**Work item:** Every record below is to be reproduced exactly.

Stored data
Learned estimates of DFT results (not simulated directly).

1. Ba3Mg2Sn7 (Cmmm): ML-r²SCAN lowest plasma frequency ω_p 1.78 eV
2. Sr2InTeSe5 (Cmc21): ML-r2SCAN+rVV10 lowest plasma frequency ω_p 0.04 eV
3. Ba6Mn2Ni3Sb12Rh9 (R-3m): ML-r²SCAN lowest plasma frequency ω_p 1.30 eV
4. Ca2PdAuAs2 (P-6m2): ML-r²SCAN lowest plasma frequency ω_p 0.59 eV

**Your response:**
Learned estimates of DFT results (not simulated directly).

1. Ba3Mg2Sn7 (Cmmm): ML-r²SCAN lowest plasma frequency ω_p 1.78 eV
2. Sr2InTeSe5 (Cmc21): ML-r2SCAN+rVV10 lowest plasma frequency ω_p 0.04 eV
3. Ba6Mn2Ni3Sb12Rh9 (R-3m): ML-r²SCAN lowest plasma frequency ω_p 1.30 eV
4. Ca2PdAuAs2 (P-6m2): ML-r²SCAN lowest plasma frequency ω_p 0.59 eV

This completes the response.